» **What the task asks**:
Go through the listing below and return each line that includes "substitutional".

» **The data**:

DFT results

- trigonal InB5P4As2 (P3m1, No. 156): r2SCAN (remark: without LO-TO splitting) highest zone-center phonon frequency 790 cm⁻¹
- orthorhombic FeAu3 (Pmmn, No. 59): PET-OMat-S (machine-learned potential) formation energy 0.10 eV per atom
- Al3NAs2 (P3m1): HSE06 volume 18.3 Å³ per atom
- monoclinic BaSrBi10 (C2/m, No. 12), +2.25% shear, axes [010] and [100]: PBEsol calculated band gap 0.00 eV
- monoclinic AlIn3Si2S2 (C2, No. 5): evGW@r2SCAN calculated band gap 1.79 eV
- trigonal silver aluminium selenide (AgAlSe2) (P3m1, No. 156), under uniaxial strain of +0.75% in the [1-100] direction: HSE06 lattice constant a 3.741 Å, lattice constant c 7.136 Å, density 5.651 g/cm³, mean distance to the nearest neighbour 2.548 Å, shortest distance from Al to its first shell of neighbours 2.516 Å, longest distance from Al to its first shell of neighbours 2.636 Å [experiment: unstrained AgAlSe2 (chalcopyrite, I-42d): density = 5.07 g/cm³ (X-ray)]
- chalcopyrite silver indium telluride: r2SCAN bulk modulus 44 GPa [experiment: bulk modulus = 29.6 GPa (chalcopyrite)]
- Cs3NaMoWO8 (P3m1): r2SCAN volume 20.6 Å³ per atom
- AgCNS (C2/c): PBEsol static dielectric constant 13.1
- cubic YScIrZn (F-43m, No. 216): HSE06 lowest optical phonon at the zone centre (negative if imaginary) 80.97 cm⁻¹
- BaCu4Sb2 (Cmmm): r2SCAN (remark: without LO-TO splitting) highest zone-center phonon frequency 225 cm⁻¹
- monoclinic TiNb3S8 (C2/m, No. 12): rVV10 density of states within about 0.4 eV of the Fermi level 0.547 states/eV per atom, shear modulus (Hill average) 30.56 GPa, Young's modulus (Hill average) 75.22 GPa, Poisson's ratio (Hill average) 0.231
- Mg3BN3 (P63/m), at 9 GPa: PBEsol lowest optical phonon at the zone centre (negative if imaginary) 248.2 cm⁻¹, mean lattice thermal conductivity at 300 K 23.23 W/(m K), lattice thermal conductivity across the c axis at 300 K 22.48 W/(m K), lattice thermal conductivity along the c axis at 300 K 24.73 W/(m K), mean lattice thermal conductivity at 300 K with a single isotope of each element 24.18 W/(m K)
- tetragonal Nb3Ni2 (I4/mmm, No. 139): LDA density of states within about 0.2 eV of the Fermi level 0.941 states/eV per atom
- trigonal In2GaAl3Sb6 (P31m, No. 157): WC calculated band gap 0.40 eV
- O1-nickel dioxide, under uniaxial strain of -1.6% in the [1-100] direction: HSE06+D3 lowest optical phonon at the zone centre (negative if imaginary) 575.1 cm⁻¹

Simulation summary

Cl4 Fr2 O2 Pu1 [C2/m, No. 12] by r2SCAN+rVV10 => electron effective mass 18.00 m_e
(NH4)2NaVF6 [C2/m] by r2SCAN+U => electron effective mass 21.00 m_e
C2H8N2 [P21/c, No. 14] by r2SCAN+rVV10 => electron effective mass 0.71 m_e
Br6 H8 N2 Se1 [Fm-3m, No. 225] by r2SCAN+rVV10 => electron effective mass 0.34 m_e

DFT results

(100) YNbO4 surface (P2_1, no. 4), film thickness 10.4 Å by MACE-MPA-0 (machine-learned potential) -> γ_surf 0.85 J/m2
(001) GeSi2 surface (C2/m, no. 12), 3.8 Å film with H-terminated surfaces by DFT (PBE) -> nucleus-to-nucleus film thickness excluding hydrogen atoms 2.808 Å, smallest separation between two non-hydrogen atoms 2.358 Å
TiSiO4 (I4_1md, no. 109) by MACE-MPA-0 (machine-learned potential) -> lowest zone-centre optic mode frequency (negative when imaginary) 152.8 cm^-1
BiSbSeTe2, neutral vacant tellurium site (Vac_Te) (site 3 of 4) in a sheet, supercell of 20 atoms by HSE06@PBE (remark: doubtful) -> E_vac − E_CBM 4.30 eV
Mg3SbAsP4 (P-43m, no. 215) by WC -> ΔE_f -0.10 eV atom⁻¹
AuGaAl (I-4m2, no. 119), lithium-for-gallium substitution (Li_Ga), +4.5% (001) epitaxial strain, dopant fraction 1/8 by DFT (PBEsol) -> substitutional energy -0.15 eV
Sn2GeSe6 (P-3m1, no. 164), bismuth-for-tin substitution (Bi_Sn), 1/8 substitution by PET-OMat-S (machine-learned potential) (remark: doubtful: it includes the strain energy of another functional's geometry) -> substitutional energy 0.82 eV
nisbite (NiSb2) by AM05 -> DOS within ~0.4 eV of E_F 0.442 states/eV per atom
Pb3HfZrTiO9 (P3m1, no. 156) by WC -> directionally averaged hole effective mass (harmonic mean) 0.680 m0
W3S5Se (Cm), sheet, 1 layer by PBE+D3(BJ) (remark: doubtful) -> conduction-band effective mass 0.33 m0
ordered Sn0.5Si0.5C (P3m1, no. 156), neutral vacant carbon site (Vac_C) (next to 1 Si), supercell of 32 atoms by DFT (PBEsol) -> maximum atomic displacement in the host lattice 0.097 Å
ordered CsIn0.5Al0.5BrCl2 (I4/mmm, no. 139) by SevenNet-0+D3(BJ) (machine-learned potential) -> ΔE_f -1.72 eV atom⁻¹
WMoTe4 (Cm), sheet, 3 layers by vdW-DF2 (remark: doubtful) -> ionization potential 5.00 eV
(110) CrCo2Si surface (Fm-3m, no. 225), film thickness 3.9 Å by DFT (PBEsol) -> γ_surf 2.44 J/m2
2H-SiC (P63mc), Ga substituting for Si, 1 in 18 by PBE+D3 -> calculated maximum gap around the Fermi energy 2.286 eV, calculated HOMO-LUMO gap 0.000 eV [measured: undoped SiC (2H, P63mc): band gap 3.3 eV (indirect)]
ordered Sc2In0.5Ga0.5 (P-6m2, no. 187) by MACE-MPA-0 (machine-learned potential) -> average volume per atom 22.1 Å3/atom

» **Solved problem**:
AuGaAl (I-4m2, no. 119), lithium-for-gallium substitution (Li_Ga), +4.5% (001) epitaxial strain, dopant fraction 1/8 by DFT (PBEsol) -> substitutional energy -0.15 eV
Sn2GeSe6 (P-3m1, no. 164), bismuth-for-tin substitution (Bi_Sn), 1/8 substitution by PET-OMat-S (machine-learned potential) (remark: doubtful: it includes the strain energy of another functional's geometry) -> substitutional energy 0.82 eV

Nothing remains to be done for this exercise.